*Task goal*.
As soon as the line containing "## CoRuF₆ [P1̄]" appears in the material below, start returning lines exactly, and end with the line containing "## GdMoO₄ [C2/c]".

*Excerpted data*.

Formula & Space group & Case & Method & Remark & (+/0) donor level above the valence band [eV] \\
\hline
Cu2 O7 Si3 & No. 36 & copper-site chromium & ML-r2SCAN+rVV10 with HSE06 band edges & further charges may be stable & 1.79 \\
As2 Mg2 Sr1 & No. 164 & arsenic vacancy & ML-r2SCAN+rVV10 with HSE06 band edges & further charges may be stable & 1.86 \\
CaMoO4 & P4/nbm & Cl on O's site & ML-r2SCAN with HSE06 band edges & further charges may be stable & 3.12 \\
Cd2 P4 Si1 Sn1 & No. 82 & tin-site nitrogen & ML-r2SCAN with HSE06 band edges & further charges may be stable & 0.87 \\
Ag2 Ge1 Mg1 O4 & No. 82 & silver-site holmium & ML-r2SCAN with HSE06 band edges & further charges may be stable; 4f levels left out & 1.97 \\
Ba1 Ca1 Sn1 & No. 62 & barium interstitial & ML-r2SCAN with HSE06 band edges & further charges may be stable & 0.56 \\
Mg3 S1 Se2 & No. 5 & sulfur vacancy & ML-r2SCAN+rVV10 with HSE06 band edges & further charges may be stable & 2.02 \\
Ca3InP3 & Pnma & P vacancy & ML-HSE06 & further charges may be stable & 1.32 \\
B1 Ca1 La1 O4 & No. 62 & antisite lanthanum on the calcium sublattice & ML-HSE06 & further charges may be stable & 5.33 \\
O4 Sr1 W1 & No. 14 & oxygen-site nitrogen & ML-r2SCAN with HSE06 band edges & further charges may be stable & 2.15 \\
AgGaSeS & I212121 & Sm on Ag's site & ML-r2SCAN with HSE06 band edges & further charges may be stable; 4f levels left out & 1.71 \\
Hg1 Mg1 Te2 & No. 122 & magnesium-site aluminum & ML-r2SCAN+rVV10 with HSE06 band edges & further charges may be stable & 1.63 \\
Ga2 O4 Sn1 & No. 40 & gallium interstitial & ML-r2SCAN with HSE06 band edges & further charges may be stable & 3.31 \\
Cu1 Li3 N2 Sr1 & No. 74 & nitrogen vacancy & ML-HSE06 & further charges may be stable & 1.33 \\
Ge1 O5 Zn3 & No. 129 & zinc-site aluminum & ML-HSE06 & further charges may be stable & 3.27 \\
Al1 O3 Sc1 & No. 62 & scandium-site zirconium & ML-HSE06 & further charges may be stable & 5.72 \\
cinnabar HgTe & - & mercury-site lanthanum & ML-HSE06 & further charges may be stable & 0.99 \\
La2 O7 Si2 & No. 2 & lanthanum-site gold & ML-r2SCAN with HSE06 band edges & further charges may be stable & 1.49 \\
C$_{8}$H$_{4}$F$_{3}$N & No. 14 & fluorine-site sulfur & ML-r2SCAN+rVV10 with HSE06 band edges & further charges may be stable & 1.27 \\
Cd2AuSbS4 & P-3m1 & Au on Sb's site & ML-HSE06 & further charges may be stable & 0.18 \\
Nd4Ga2O9 & P21/c & Si on Ga's site & ML-HSE06 & further charges may be stable; 4f levels left out & 5.02 \\
Ag1 Al1 S2 & No. 122 & silver-site silicon & ML-HSE06 & further charges may be stable & 2.45 \\
Ca2Ta2O7 & C2/m & Ti on Ta's site & ML-r2SCAN with HSE06 band edges & further charges may be stable & 1.01 \\
Ce1 K2 O6 U1 & No. 1 & oxygen interstitial & ML-HSE06 & further charges may be stable & 0.99 \\
Ba1 O1 & No. 194 & oxygen-site fluorine & ML-r2SCAN with HSE06 band edges & further charges may be stable & 3.79 \\
PtS2 & P63/mmc & F on S's site & ML-HSE06 & further charges may be stable & 0.81 \\
Hf3 O8 Zr1 & No. 2 & hafnium-site niobium & ML-r2SCAN with HSE06 band edges & further charges may be stable & 3.66 \\
Nb1 O4 Sc1 & No. 30 & oxygen-site fluorine & ML-r2SCAN with HSE06 band edges & further charges may be stable & 4.11 \\
Ba1 Ge1 O6 Te1 & No. 149 & tellurium-site chromium & ML-r2SCAN with HSE06 band edges & further charges may be stable & 1.23 \\
S2 Se1 Zn3 & No. 43 & antisite selenium on the zinc sublattice & ML-HSE06 & further charges may be stable & 0.80 \\
In1 S2 Sb1 Se1 & No. 114 & antisite selenium on the sulfur sublattice & ML-HSE06 & further charges may be stable & 0.18 \\
O16 Sn7 Zr1 & No. 71 & tin interstitial & ML-HSE06 & further charges may be stable & 3.22 \\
## BiZn₂InO₆ [R3]
ML-r²SCAN+U shifted to the HSE06 gap results
estimated excess of the optical onset over the energy gap: 0.427 eV

## CsTlGe₂Cl₈ [P1̄]
ML-r²SCAN+U+rVV10 shifted to the HSE06 gap results
estimated excess of the optical onset over the energy gap: 0.111 eV

## BaCoTaO₆ [C2]
ML-r²SCAN+U shifted to the HSE06 gap results
estimated excess of the optical onset over the energy gap: 0.041 eV

## LiAcSbH [P3m1]
ML-r²SCAN shifted to the HSE06 gap results
estimated excess of the optical onset over the energy gap: 0.544 eV

## Ac₂CoTiO₆ [P4/mmm]
ML-r²SCAN+U shifted to the HSE06 gap results
estimated excess of the optical onset over the energy gap: 0.596 eV

## Ba₃RhO₅ [P4/mbm]
ML-r²SCAN shifted to the HSE06 gap results
estimated excess of the optical onset over the energy gap: 0.072 eV

## Si₂₆Br₁₀F₈ [P1̄]
ML-r²SCAN+rVV10 shifted to the HSE06 gap results
estimated excess of the optical onset over the energy gap: 0.266 eV

## C₁₀H₈Cl₂Fe₂OSr [C2]
ML-r²SCAN+rVV10 shifted to the HSE06 gap results
estimated excess of the optical onset over the energy gap: 0.048 eV

## CsRbMgCl₄ [I4mm]
ML-r²SCAN shifted to the HSE06 gap + SOC results
estimated excess of the optical onset over the energy gap: 0.200 eV

## LiAgGeF6 [P-31c]
ML-r²SCAN shifted to the HSE06 gap results
estimated excess of the optical onset over the energy gap: 0.715 eV

## KTaV2O8 [Pnma]
ML-r²SCAN shifted to the HSE06 gap results
estimated excess of the optical onset over the energy gap: 0.115 eV

## Na₂O₅ [P2₁2₁2₁]
ML-r²SCAN+rVV10 shifted to the HSE06 gap results
estimated excess of the optical onset over the energy gap: 0.031 eV

## C₁₁H₁₆N₂O₂SiW [P1̄]
ML-r²SCAN+rVV10 shifted to the HSE06 gap results
estimated excess of the optical onset over the energy gap: 0.028 eV

## K₄Ag₆BaF₂₄ [R3̄m]
ML-r²SCAN shifted to the HSE06 gap results
estimated excess of the optical onset over the energy gap: 0.109 eV

## LuSF [R3̄m]
ML-r²SCAN shifted to the HSE06 gap results
estimated excess of the optical onset over the energy gap: 0.758 eV

## CaAgSBr [R-3m]
ML-r²SCAN+rVV10 shifted to the HSE06 gap results
estimated excess of the optical onset over the energy gap: 0.078 eV

## SiC₂ [Pnma]
ML-r²SCAN+rVV10 shifted to the HSE06 gap results
estimated excess of the optical onset over the energy gap: 0.496 eV

## In₅As₁₁O₂₄ [C2]
ML-r²SCAN+rVV10 shifted to the HSE06 gap results
estimated excess of the optical onset over the energy gap: 0.154 eV

## CrO₃ [Pbcm]
ML-r²SCAN shifted to the HSE06 gap results
estimated excess of the optical onset over the energy gap: 0.136 eV

## Ba4Np2Tl3ZnO12 [Cm]
ML-r²SCAN shifted to the HSE06 gap results
estimated excess of the optical onset over the energy gap: 0.483 eV

## CoRuF₆ [P1̄]
ML-r²SCAN shifted to the HSE06 gap results
estimated excess of the optical onset over the energy gap: 0.064 eV

## MgSc₂HfSe₆ [R3]
ML-r²SCAN shifted to the HSE06 gap results
estimated excess of the optical onset over the energy gap: 0.403 eV

## GdMoO₄ [C2/c]
ML-r²SCAN+U shifted to the HSE06 gap results
estimated excess of the optical onset over the energy gap: 0.549 eV

## Sr₄In₆GeTe₉S₅ [P2₁]
ML-r²SCAN+rVV10 shifted to the HSE06 gap results
estimated excess of the optical onset over the energy gap: 0.186 eV

## Ca3BiCl3 [Pm-3m]
ML-r²SCAN shifted to the HSE06 gap + SOC results
estimated excess of the optical onset over the energy gap: 0.015 eV

## BaPb(AsO₄)₂ [C2/m]
ML-r²SCAN shifted to the HSE06 gap results
estimated excess of the optical onset over the energy gap: 0.480 eV

## IBr [P21/c]
ML-r²SCAN+rVV10 shifted to the HSE06 gap results
estimated excess of the optical onset over the energy gap: 0.159 eV

## Lu₂GeBr₂ [R3̄m]
ML-r²SCAN+rVV10 shifted to the HSE06 gap results
estimated excess of the optical onset over the energy gap: 0.590 eV

## SnPu₂O₆ [P3̄1m]
ML-r²SCAN shifted to the HSE06 gap results
estimated excess of the optical onset over the energy gap: 0.158 eV

## SrCu2S2 [I41/amd]
ML-r²SCAN shifted to the HSE06 gap results
estimated excess of the optical onset over the energy gap: 0.066 eV

## Ge3VS8F48 [P-1]
ML-r²SCAN shifted to the HSE06 gap + SOC results
estimated excess of the optical onset over the energy gap: 0.542 eV

## RuAlW₂O₈ [P3̄m1]
ML-r²SCAN+U shifted to the HSE06 gap results
estimated excess of the optical onset over the energy gap: 0.124 eV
Approximate values from a learned model for real and hypothetical materials.

ML-r2SCAN run on rhombohedral ordered Ba0.5Sr0.5SO4 [R-3], at 300 K finished: thermal-conductivity-weighted median phonon group velocity = 2.3 km s⁻¹
ML-r2SCAN+U run on trigonal Ba2V2Ga2Cr7Sn2O22 [P-3m1], at 300 K finished: thermal-conductivity-weighted median phonon group velocity = 3.1 km s⁻¹
ML-r2SCAN run on monoclinic IrSnO [P21/c], at 300 K finished: thermal-conductivity-weighted median phonon group velocity = 2.3 km s⁻¹
ML-r2SCAN+U run on triclinic AlV3SiP5O22 [P-1], at 300 K finished: thermal-conductivity-weighted median phonon group velocity = 3.6 km s⁻¹
ML-r2SCAN run on orthorhombic AlGeP3 [Pnma], at 300 K finished: thermal-conductivity-weighted median phonon group velocity = 3.6 km s⁻¹
ML-r2SCAN+rVV10 run on orthorhombic Ba2SrGeO [Pnma], at 300 K finished: thermal-conductivity-weighted median phonon group velocity = 1.8 km s⁻¹
ML-r2SCAN+U run on Cs2NiTiO4 [I-4m2], at 300 K finished: thermal-conductivity-weighted median phonon group velocity = 2.1 km s⁻¹
ML-r2SCAN run on trigonal ordered Al0.25Ga0.75N [P3m1], at 300 K finished: thermal-conductivity-weighted median phonon group velocity = 4.2 km s⁻¹
ML-r2SCAN run on KNdPdO3 [C2/m], at 300 K finished: thermal-conductivity-weighted median phonon group velocity = 2.9 km s⁻¹
ML-r2SCAN+U run on cubic MnFe2S4 [Fd-3m], at 300 K finished: thermal-conductivity-weighted median phonon group velocity = 3.0 km s⁻¹
ML-r2SCAN run on trigonal YMgZnAlSe5 [P3m1], at 300 K finished: thermal-conductivity-weighted median phonon group velocity = 2.0 km s⁻¹
ML-r2SCAN run on monoclinic Ba2SrCu2ZnO6 [P21], at 300 K finished: thermal-conductivity-weighted median phonon group velocity = 2.4 km s⁻¹
ML-r2SCAN run on K2SO4 [Fddd], at 300 K finished: thermal-conductivity-weighted median phonon group velocity = 2.4 km s⁻¹
ML-r2SCAN run on CuInW2O8 [C2/c], at 300 K finished: thermal-conductivity-weighted median phonon group velocity = 2.3 km s⁻¹
ML-r2SCAN run on cubic SrIrTlH6 [F-43m], at 300 K finished: thermal-conductivity-weighted median phonon group velocity = 1.6 km s⁻¹
ML-r2SCAN run on Cs2Na6Ge3H6F26 [Pc], at 300 K finished: thermal-conductivity-weighted median phonon group velocity = 1.8 km s⁻¹
ML-r2SCAN run on cubic NaGaSi [F-43m], at 300 K finished: thermal-conductivity-weighted median phonon group velocity = 2.9 km s⁻¹
ML-r2SCAN+U run on monoclinic Ca3Cu2Ni(PO4)4 [P21], at 300 K finished: thermal-conductivity-weighted median phonon group velocity = 2.8 km s⁻¹
ML-r2SCAN run on orthorhombic ZnLuON [Pmc21], at 300 K finished: thermal-conductivity-weighted median phonon group velocity = 2.4 km s⁻¹
ML-r2SCAN+U run on hexagonal Ra3NiRu2O9 [P63/mmc], at 300 K finished: thermal-conductivity-weighted median phonon group velocity = 2.3 km s⁻¹
ML-r2SCAN run on orthorhombic Li3AgSe2 [Ibam], at 300 K finished: thermal-conductivity-weighted median phonon group velocity = 1.8 km s⁻¹
ML-r2SCAN+U run on tetragonal CaCuNiF6 [P42nm], at 300 K finished: thermal-conductivity-weighted median phonon group velocity = 2.5 km s⁻¹
ML-r2SCAN run on monoclinic Li2CoSiS4 [Pc], at 300 K finished: thermal-conductivity-weighted median phonon group velocity = 2.7 km s⁻¹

*Result below*.
## CoRuF₆ [P1̄]
ML-r²SCAN shifted to the HSE06 gap results
estimated excess of the optical onset over the energy gap: 0.064 eV

## MgSc₂HfSe₆ [R3]
ML-r²SCAN shifted to the HSE06 gap results
estimated excess of the optical onset over the energy gap: 0.403 eV

## GdMoO₄ [C2/c]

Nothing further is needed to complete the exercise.